• _The problem_:
Up to and including the line with "Neural-network predictions for", restate the records below word for word, beginning with their first line.

-------- Records provided

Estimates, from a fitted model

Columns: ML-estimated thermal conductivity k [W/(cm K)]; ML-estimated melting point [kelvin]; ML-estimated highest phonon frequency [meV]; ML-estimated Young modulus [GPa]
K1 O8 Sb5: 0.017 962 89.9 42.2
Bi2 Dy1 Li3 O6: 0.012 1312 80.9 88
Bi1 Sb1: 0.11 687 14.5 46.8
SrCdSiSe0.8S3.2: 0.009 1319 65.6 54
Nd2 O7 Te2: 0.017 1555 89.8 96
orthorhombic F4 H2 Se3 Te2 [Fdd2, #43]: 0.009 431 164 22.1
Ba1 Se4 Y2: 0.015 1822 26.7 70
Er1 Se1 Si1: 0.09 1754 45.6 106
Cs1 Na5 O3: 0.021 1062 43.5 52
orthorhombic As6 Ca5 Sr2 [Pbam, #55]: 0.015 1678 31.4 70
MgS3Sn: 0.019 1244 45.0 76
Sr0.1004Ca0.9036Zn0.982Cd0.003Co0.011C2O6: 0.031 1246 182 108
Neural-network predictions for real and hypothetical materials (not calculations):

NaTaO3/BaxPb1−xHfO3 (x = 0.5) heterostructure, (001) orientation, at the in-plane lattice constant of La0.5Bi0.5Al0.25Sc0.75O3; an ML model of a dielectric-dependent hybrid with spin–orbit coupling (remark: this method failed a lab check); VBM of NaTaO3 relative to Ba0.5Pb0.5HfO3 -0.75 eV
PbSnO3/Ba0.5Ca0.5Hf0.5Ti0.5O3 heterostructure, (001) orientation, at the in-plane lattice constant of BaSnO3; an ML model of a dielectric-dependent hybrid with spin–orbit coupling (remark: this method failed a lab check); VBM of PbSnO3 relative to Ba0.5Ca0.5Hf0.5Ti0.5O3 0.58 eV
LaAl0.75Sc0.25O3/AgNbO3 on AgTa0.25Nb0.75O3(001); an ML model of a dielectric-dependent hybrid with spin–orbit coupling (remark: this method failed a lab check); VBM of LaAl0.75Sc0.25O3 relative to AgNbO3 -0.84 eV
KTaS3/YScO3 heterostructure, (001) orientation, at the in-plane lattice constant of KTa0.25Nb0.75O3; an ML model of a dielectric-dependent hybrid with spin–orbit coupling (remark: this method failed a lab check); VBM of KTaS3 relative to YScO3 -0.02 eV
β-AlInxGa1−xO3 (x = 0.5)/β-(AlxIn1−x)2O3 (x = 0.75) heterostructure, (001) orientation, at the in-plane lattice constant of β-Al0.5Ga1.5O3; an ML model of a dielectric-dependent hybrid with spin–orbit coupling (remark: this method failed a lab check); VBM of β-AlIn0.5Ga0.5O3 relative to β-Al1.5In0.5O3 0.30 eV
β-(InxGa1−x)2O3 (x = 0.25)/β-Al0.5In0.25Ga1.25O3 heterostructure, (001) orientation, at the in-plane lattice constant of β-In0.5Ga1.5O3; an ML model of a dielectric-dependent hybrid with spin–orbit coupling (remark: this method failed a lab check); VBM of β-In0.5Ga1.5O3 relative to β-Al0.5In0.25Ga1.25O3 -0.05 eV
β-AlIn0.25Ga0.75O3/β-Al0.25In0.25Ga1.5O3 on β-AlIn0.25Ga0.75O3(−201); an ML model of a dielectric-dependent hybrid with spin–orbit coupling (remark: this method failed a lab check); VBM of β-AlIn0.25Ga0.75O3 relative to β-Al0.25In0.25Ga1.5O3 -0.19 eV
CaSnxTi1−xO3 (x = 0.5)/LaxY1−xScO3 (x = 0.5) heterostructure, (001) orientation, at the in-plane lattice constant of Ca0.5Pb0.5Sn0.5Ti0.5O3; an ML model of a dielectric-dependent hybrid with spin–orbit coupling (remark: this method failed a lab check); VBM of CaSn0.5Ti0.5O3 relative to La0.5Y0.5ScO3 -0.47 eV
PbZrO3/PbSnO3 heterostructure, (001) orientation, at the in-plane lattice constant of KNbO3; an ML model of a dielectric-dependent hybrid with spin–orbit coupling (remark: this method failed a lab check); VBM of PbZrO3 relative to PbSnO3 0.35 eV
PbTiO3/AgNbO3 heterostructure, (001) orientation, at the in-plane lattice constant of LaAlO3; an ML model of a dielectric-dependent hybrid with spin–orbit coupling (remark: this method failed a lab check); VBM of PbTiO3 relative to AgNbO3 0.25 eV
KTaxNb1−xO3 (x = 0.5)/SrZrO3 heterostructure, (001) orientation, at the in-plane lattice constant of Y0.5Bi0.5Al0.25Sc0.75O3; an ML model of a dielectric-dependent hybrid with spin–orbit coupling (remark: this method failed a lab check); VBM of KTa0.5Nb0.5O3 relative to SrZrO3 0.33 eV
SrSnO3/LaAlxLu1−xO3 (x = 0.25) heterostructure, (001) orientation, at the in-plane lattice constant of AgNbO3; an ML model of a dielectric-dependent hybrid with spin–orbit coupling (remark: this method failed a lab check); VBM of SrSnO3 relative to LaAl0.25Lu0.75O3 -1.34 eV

----------------

• _Completed task_:
Estimates, from a fitted model

Columns: ML-estimated thermal conductivity k [W/(cm K)]; ML-estimated melting point [kelvin]; ML-estimated highest phonon frequency [meV]; ML-estimated Young modulus [GPa]
K1 O8 Sb5: 0.017 962 89.9 42.2
Bi2 Dy1 Li3 O6: 0.012 1312 80.9 88
Bi1 Sb1: 0.11 687 14.5 46.8
SrCdSiSe0.8S3.2: 0.009 1319 65.6 54
Nd2 O7 Te2: 0.017 1555 89.8 96
orthorhombic F4 H2 Se3 Te2 [Fdd2, #43]: 0.009 431 164 22.1
Ba1 Se4 Y2: 0.015 1822 26.7 70
Er1 Se1 Si1: 0.09 1754 45.6 106
Cs1 Na5 O3: 0.021 1062 43.5 52
orthorhombic As6 Ca5 Sr2 [Pbam, #55]: 0.015 1678 31.4 70
MgS3Sn: 0.019 1244 45.0 76
Sr0.1004Ca0.9036Zn0.982Cd0.003Co0.011C2O6: 0.031 1246 182 108
Neural-network predictions for real and hypothetical materials (not calculations):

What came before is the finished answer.